▶ _TASK DIRECTIONS_: Write down exactly the lines of the listing below, beginning with the one containing "With PBEsol+SOC, we obtain for FrMnBi" and closing with the final line.

▶ _WORKING DATA_:

Calculations on Ni3Pd3Pt2 (R3m) (pressure: 12 GPa) with PBEsol yield a net moment of 0.43 μB per atom.

With PBEsol, we obtain for Er6In2N (Fm-3m) (lattice fixed to that of La6In2N) a net moment of 1.66 μB per atom.

In the lab, Fe0.5Ni0.5 (alloy, Fm-3m) shows a saturation moment per atom of 1.56 μB (single crystal, 300 K, disordered, volume magnetization). With SCAN+rVV10, we obtain for L10 FeNi (P4/mmm) a net moment of 1.74 μB per atom.

With PBEsol, we obtain for Cu3MnNiPd4 (Fmm2) a net moment of 0.51 μB per atom.

Calculations on Ge2NpRu2 (I4/mmm) with HSE06 yield a net moment of 0.78 μB per atom.

With BEEF-vdW, we obtain for Ga3IrPt12 (P4/mmm) (remark: doubtful: a missing or small moment may come from starting with too little spin, or none) a net moment of 0.00 μB per atom.

With BLYP, we obtain for BrCl5Cs2KMo (I4mm) a net moment of 0.30 μB per atom.

Calculations on Al5FeMn4 (P4/mmm) with PBEsol yield a net moment of 0.86 μB per atom.

With sX-LDA, we obtain for BaCuFeLuO5 (P4mm) (remark: not the ground state; doubtful: the run may have ended in a false, metastable or unconverged electronic or spin state) a net moment of 0.56 μB per atom.

With r²SCAN, we obtain for Mn3Ir (Pm-3m) a net moment of 3.15 μB per atom.

Calculations on MnNi5 (P-62m) (-2.25% (0001) biaxial strain) with r²SCAN yield a net moment of 1.14 μB per atom.

With PBEsol, we obtain for CoPtRhTa (Pmmm) (+1% [001] uniaxial strain) a net moment of 0.17 μB per atom.

Calculations on Tl2LiMnH6 (P-3m1) with MS-B86bl yield a net moment of 0.20 μB per atom.

With HSE06, we obtain for TaCo4Au (F-43m) (remark: doubtful) a net moment of 1.15 μB per atom.

Calculations on Cs2H6MnNa (P-3m1) (-1.5% (0001) biaxial strain) with mBJ yield a net moment of 0.20 μB per atom.

Calculations on CrMn4Nb5 (P4/mmm) (-1.5% (001) biaxial strain) with PBEsol yield a net moment of 0.01 μB per atom.

With N12, we obtain for Co3RhNi2 (P3m1) a net moment of 1.08 μB per atom.

Calculations on InNi2Sm2 (Cmmm) with SOGGA11 yield a net moment of 2.25 μB per atom.

With HSE06, we obtain for HfMn2O9Pb3 (P-3m1) a net moment of 0.00 μB per atom.

With PBEsol+SOC, we obtain for MnTe (P42/mnm) (remark: not the ground state) a net moment of 2.45 μB per atom.

With PBEsol+U, we obtain for CuMnGaS3 (P1) (spins parallel) a net moment of 0.83 μB per atom.

With r²SCAN, we obtain for AlMn (Pm-3m) (+1.6% (001) biaxial strain) a net moment of 1.62 μB per atom.

With PBEsol, we obtain for AgCo9Cu2 (P-1) (-0.5% (001) biaxial strain) a net moment of 1.24 μB per atom.

With r²SCAN, we obtain for Cu2DySi2 (I4/mmm) a net moment of 0.96 μB per atom.

Calculations on Mn4PbSi3Sr2 (Amm2) (lattice fixed to that of Sr2Mn4Si3Ge) with BEEF-vdW yield a net moment of 0.76 μB per atom.

With r²SCAN, we obtain for AlNbNiTa (F-43m) (lattice fixed to that of TaMoNiAl) a net moment of 0.00 μB per atom.

With PBEsol+SOC, we obtain for FrMnBi (P4/nmm) a net moment of 0.00 μB per atom.

Calculations on As2PdU (P4/nmm) with PBEsol+SOC yield a net moment of 0.00 μB per atom.

With PBEsol, we obtain for CoPtAl2 (P21) (-0.75% uniaxial strain along [100]) a net moment of 0.14 μB per atom.

With LAK, we obtain for Ga2CrTeO8 (Cmmm) (-2.4% biaxial strain in the (001) plane) a net moment of 0.17 μB per atom.

Calculations on BaCuO2 (P4/nmm) with HSE06 yield a net moment of 0.25 μB per atom.

Calculations on Fe3V (Pm-3m) with MS-B86bl (remark: doubtful) yield a net moment of 0.71 μB per atom.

▶ _WRITTEN ANSWER_:
With PBEsol+SOC, we obtain for FrMnBi (P4/nmm) a net moment of 0.00 μB per atom.

Calculations on As2PdU (P4/nmm) with PBEsol+SOC yield a net moment of 0.00 μB per atom.

With PBEsol, we obtain for CoPtAl2 (P21) (-0.75% uniaxial strain along [100]) a net moment of 0.14 μB per atom.

With LAK, we obtain for Ga2CrTeO8 (Cmmm) (-2.4% biaxial strain in the (001) plane) a net moment of 0.17 μB per atom.

Calculations on BaCuO2 (P4/nmm) with HSE06 yield a net moment of 0.25 μB per atom.

Calculations on Fe3V (Pm-3m) with MS-B86bl (remark: doubtful) yield a net moment of 0.71 μB per atom.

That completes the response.